WHAT NEEDS TO BE DONE
Transcribe the entries below exactly as they appear.
====================
Relaxed structures: Pm-3m ScF3(110) on Fd-3m Si(100)

2 cells of ScF3(110) on 3 of Si(100), with [001] along [011]; the film is strained by +1.0% and −4.7% in the plane and −0.1% along its normal. The learned potential PET-MAD placed the film on the substrate, for up to three pairs of terminations. DFT then relaxed up to 6 Å on each side of the interface, with the rest of the substrate held and the rest of the film rigid, and the same atoms of each slab alone.

The interface (42 F, 6 H, 14 Sc and 51 Si atoms), relaxed in r2SCAN+rVV10:
113
Lattice="3.8403 0 0 0 11.5209 0 0 0 57.6" pbc="T T F"
H 1.923 1.66 6.677
H 1.923 5.5 6.677
H 1.923 9.34 6.677
H 1.915 3.691 7.826
H 1.915 7.531 7.826
H 1.915 11.371 7.826
Si 1.92 2.223 8.05
Si 1.92 6.063 8.05
Si 1.92 9.904 8.05
Si 3.839 1.896 9.341
Si 3.839 5.736 9.341
Si 3.839 9.576 9.341
Si 0 3.818 10.698
Si 0 7.658 10.698
Si 0 11.498 10.698
Si 1.92 0.002 12.054
Si 1.92 3.842 12.054
Si 1.92 7.683 12.054
Si 1.92 1.92 13.409
Si 1.92 5.76 13.409
Si 1.92 9.601 13.409
Si 0 1.92 14.766
Si 0 5.76 14.766
Si 0 9.601 14.766
Si 0 0 16.124
Si 0 3.84 16.124
Si 0 7.681 16.124
Si 1.92 0 17.482
Si 1.92 3.84 17.482
Si 1.92 7.681 17.482
Si 1.92 1.92 18.84
Si 1.92 5.76 18.84
Si 1.92 9.601 18.84
Si 0 1.92 20.197
Si 0 5.76 20.197
Si 0 9.601 20.197
Si 0 0 21.555
Si 0 3.84 21.555
Si 0 7.681 21.555
Si 1.92 0 22.913
Si 1.92 3.84 22.913
Si 1.92 7.681 22.913
Si 1.92 1.92 24.271
Si 1.92 5.76 24.271
Si 1.92 9.601 24.271
Si 0.019 1.936 25.603
Si 0.005 5.778 25.643
Si 0.001 9.568 25.665
Si 0.018 0.021 26.94
Si 0.14 3.843 26.969
Si 3.815 7.655 27.106
Si 1.941 0.171 28.295
Si 2.093 3.852 28.342
Si 1.877 7.563 28.563
Si 1.957 9.711 29.481
Si 2.763 5.657 29.745
Si 1.993 1.997 29.766
F 1.752 5.127 31.11
F 1.603 10.073 31.087
Sc 1.374 0.732 32.106
Sc 0.667 6.598 32.067
F 2.597 7.251 32.06
F 3.306 0.272 32.159
F 1.136 2.288 33.342
F 0.73 8.095 33.426
F 0.728 5.215 33.511
F 1.354 10.957 33.659
F 2.913 3.565 34.832
Sc 0.992 3.671 34.876
Sc 1.02 9.431 34.894
F 2.938 9.341 35.119
F 1.007 2.221 36.296
F 1.007 5.101 36.296
F 1.007 7.982 36.296
F 1.007 10.862 36.296
Sc 1.007 0.781 37.719
F 2.927 0.781 37.719
Sc 1.007 6.542 37.719
F 2.927 6.542 37.719
F 1.007 2.221 39.143
F 1.007 5.101 39.143
F 1.007 7.982 39.143
F 1.007 10.862 39.143
Sc 1.007 3.661 40.566
F 2.927 3.661 40.566
Sc 1.007 9.422 40.566
F 2.927 9.422 40.566
F 1.007 2.221 41.989
F 1.007 5.101 41.989
F 1.007 7.982 41.989
F 1.007 10.862 41.989
Sc 1.007 0.781 43.413
F 2.927 0.781 43.413
Sc 1.007 6.542 43.413
F 2.927 6.542 43.413
F 1.007 2.221 44.836
F 1.007 5.101 44.836
F 1.007 7.982 44.836
F 1.007 10.862 44.836
F 2.929 3.78 46.237
F 2.929 9.541 46.237
Sc 1.008 3.645 46.254
Sc 1.008 9.405 46.254
F 1.011 2.281 47.697
F 1.006 5.136 47.674
F 1.011 8.041 47.697
F 1.006 10.896 47.674
Sc 1.013 0.715 49.105
Sc 1.013 6.476 49.105
F 2.934 1.249 49.322
F 2.934 7.01 49.322
F 1.011 5.372 50.567
F 1.011 11.132 50.567

The strained slab of Pm-3m ScF3(110) alone (42 F and 14 Sc atoms), relaxed in r2SCAN+rVV10:
56
Lattice="3.8403 0 0 0 11.5209 0 0 0 33.6" pbc="T T F"
F 1.835 5.305 6.829
F 1.835 11.062 6.831
F 3.754 1.208 8.06
F 3.754 6.969 8.061
Sc 1.834 0.675 8.265
Sc 1.834 6.436 8.265
F 1.834 2.234 9.671
F 1.831 5.099 9.706
F 1.834 7.995 9.67
F 1.831 10.861 9.707
Sc 1.833 3.599 11.112
F 3.753 3.74 11.118
Sc 1.832 9.359 11.112
F 3.753 9.499 11.118
F 1.832 2.172 12.531
F 1.832 5.053 12.531
F 1.832 7.933 12.531
F 1.832 10.813 12.531
Sc 1.832 0.732 13.954
F 3.752 0.732 13.954
Sc 1.832 6.493 13.954
F 3.752 6.493 13.954
F 1.832 2.172 15.377
F 1.832 5.053 15.377
F 1.832 7.933 15.377
F 1.832 10.813 15.377
Sc 1.832 3.612 16.801
F 3.752 3.612 16.801
Sc 1.832 9.373 16.801
F 3.752 9.373 16.801
F 1.832 2.172 18.224
F 1.832 5.053 18.224
F 1.832 7.933 18.224
F 1.832 10.813 18.224
Sc 1.832 0.732 19.647
F 3.752 0.732 19.647
Sc 1.832 6.493 19.647
F 3.752 6.493 19.647
F 1.832 2.172 21.071
F 1.832 5.053 21.071
F 1.832 7.933 21.071
F 1.832 10.813 21.071
Sc 1.833 3.596 22.489
F 3.754 3.731 22.471
Sc 1.833 9.356 22.489
F 3.754 9.492 22.471
F 1.836 2.232 23.932
F 1.831 5.087 23.909
F 1.836 7.992 23.932
F 1.831 10.848 23.909
Sc 1.839 0.666 25.339
Sc 1.839 6.427 25.339
F 3.76 1.2 25.556
F 3.76 6.961 25.556
F 1.836 5.323 26.802
F 1.836 11.083 26.802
====================
RESPONSE TO THE EXERCISE
Relaxed structures: Pm-3m ScF3(110) on Fd-3m Si(100)

2 cells of ScF3(110) on 3 of Si(100), with [001] along [011]; the film is strained by +1.0% and −4.7% in the plane and −0.1% along its normal. The learned potential PET-MAD placed the film on the substrate, for up to three pairs of terminations. DFT then relaxed up to 6 Å on each side of the interface, with the rest of the substrate held and the rest of the film rigid, and the same atoms of each slab alone.

The interface (42 F, 6 H, 14 Sc and 51 Si atoms), relaxed in r2SCAN+rVV10:
113
Lattice="3.8403 0 0 0 11.5209 0 0 0 57.6" pbc="T T F"
H 1.923 1.66 6.677
H 1.923 5.5 6.677
H 1.923 9.34 6.677
H 1.915 3.691 7.826
H 1.915 7.531 7.826
H 1.915 11.371 7.826
Si 1.92 2.223 8.05
Si 1.92 6.063 8.05
Si 1.92 9.904 8.05
Si 3.839 1.896 9.341
Si 3.839 5.736 9.341
Si 3.839 9.576 9.341
Si 0 3.818 10.698
Si 0 7.658 10.698
Si 0 11.498 10.698
Si 1.92 0.002 12.054
Si 1.92 3.842 12.054
Si 1.92 7.683 12.054
Si 1.92 1.92 13.409
Si 1.92 5.76 13.409
Si 1.92 9.601 13.409
Si 0 1.92 14.766
Si 0 5.76 14.766
Si 0 9.601 14.766
Si 0 0 16.124
Si 0 3.84 16.124
Si 0 7.681 16.124
Si 1.92 0 17.482
Si 1.92 3.84 17.482
Si 1.92 7.681 17.482
Si 1.92 1.92 18.84
Si 1.92 5.76 18.84
Si 1.92 9.601 18.84
Si 0 1.92 20.197
Si 0 5.76 20.197
Si 0 9.601 20.197
Si 0 0 21.555
Si 0 3.84 21.555
Si 0 7.681 21.555
Si 1.92 0 22.913
Si 1.92 3.84 22.913
Si 1.92 7.681 22.913
Si 1.92 1.92 24.271
Si 1.92 5.76 24.271
Si 1.92 9.601 24.271
Si 0.019 1.936 25.603
Si 0.005 5.778 25.643
Si 0.001 9.568 25.665
Si 0.018 0.021 26.94
Si 0.14 3.843 26.969
Si 3.815 7.655 27.106
Si 1.941 0.171 28.295
Si 2.093 3.852 28.342
Si 1.877 7.563 28.563
Si 1.957 9.711 29.481
Si 2.763 5.657 29.745
Si 1.993 1.997 29.766
F 1.752 5.127 31.11
F 1.603 10.073 31.087
Sc 1.374 0.732 32.106
Sc 0.667 6.598 32.067
F 2.597 7.251 32.06
F 3.306 0.272 32.159
F 1.136 2.288 33.342
F 0.73 8.095 33.426
F 0.728 5.215 33.511
F 1.354 10.957 33.659
F 2.913 3.565 34.832
Sc 0.992 3.671 34.876
Sc 1.02 9.431 34.894
F 2.938 9.341 35.119
F 1.007 2.221 36.296
F 1.007 5.101 36.296
F 1.007 7.982 36.296
F 1.007 10.862 36.296
Sc 1.007 0.781 37.719
F 2.927 0.781 37.719
Sc 1.007 6.542 37.719
F 2.927 6.542 37.719
F 1.007 2.221 39.143
F 1.007 5.101 39.143
F 1.007 7.982 39.143
F 1.007 10.862 39.143
Sc 1.007 3.661 40.566
F 2.927 3.661 40.566
Sc 1.007 9.422 40.566
F 2.927 9.422 40.566
F 1.007 2.221 41.989
F 1.007 5.101 41.989
F 1.007 7.982 41.989
F 1.007 10.862 41.989
Sc 1.007 0.781 43.413
F 2.927 0.781 43.413
Sc 1.007 6.542 43.413
F 2.927 6.542 43.413
F 1.007 2.221 44.836
F 1.007 5.101 44.836
F 1.007 7.982 44.836
F 1.007 10.862 44.836
F 2.929 3.78 46.237
F 2.929 9.541 46.237
Sc 1.008 3.645 46.254
Sc 1.008 9.405 46.254
F 1.011 2.281 47.697
F 1.006 5.136 47.674
F 1.011 8.041 47.697
F 1.006 10.896 47.674
Sc 1.013 0.715 49.105
Sc 1.013 6.476 49.105
F 2.934 1.249 49.322
F 2.934 7.01 49.322
F 1.011 5.372 50.567
F 1.011 11.132 50.567

The strained slab of Pm-3m ScF3(110) alone (42 F and 14 Sc atoms), relaxed in r2SCAN+rVV10:
56
Lattice="3.8403 0 0 0 11.5209 0 0 0 33.6" pbc="T T F"
F 1.835 5.305 6.829
F 1.835 11.062 6.831
F 3.754 1.208 8.06
F 3.754 6.969 8.061
Sc 1.834 0.675 8.265
Sc 1.834 6.436 8.265
F 1.834 2.234 9.671
F 1.831 5.099 9.706
F 1.834 7.995 9.67
F 1.831 10.861 9.707
Sc 1.833 3.599 11.112
F 3.753 3.74 11.118
Sc 1.832 9.359 11.112
F 3.753 9.499 11.118
F 1.832 2.172 12.531
F 1.832 5.053 12.531
F 1.832 7.933 12.531
F 1.832 10.813 12.531
Sc 1.832 0.732 13.954
F 3.752 0.732 13.954
Sc 1.832 6.493 13.954
F 3.752 6.493 13.954
F 1.832 2.172 15.377
F 1.832 5.053 15.377
F 1.832 7.933 15.377
F 1.832 10.813 15.377
Sc 1.832 3.612 16.801
F 3.752 3.612 16.801
Sc 1.832 9.373 16.801
F 3.752 9.373 16.801
F 1.832 2.172 18.224
F 1.832 5.053 18.224
F 1.832 7.933 18.224
F 1.832 10.813 18.224
Sc 1.832 0.732 19.647
F 3.752 0.732 19.647
Sc 1.832 6.493 19.647
F 3.752 6.493 19.647
F 1.832 2.172 21.071
F 1.832 5.053 21.071
F 1.832 7.933 21.071
F 1.832 10.813 21.071
Sc 1.833 3.596 22.489
F 3.754 3.731 22.471
Sc 1.833 9.356 22.489
F 3.754 9.492 22.471
F 1.836 2.232 23.932
F 1.831 5.087 23.909
F 1.836 7.992 23.932
F 1.831 10.848 23.909
Sc 1.839 0.666 25.339
Sc 1.839 6.427 25.339
F 3.76 1.2 25.556
F 3.76 6.961 25.556
F 1.836 5.323 26.802
F 1.836 11.083 26.802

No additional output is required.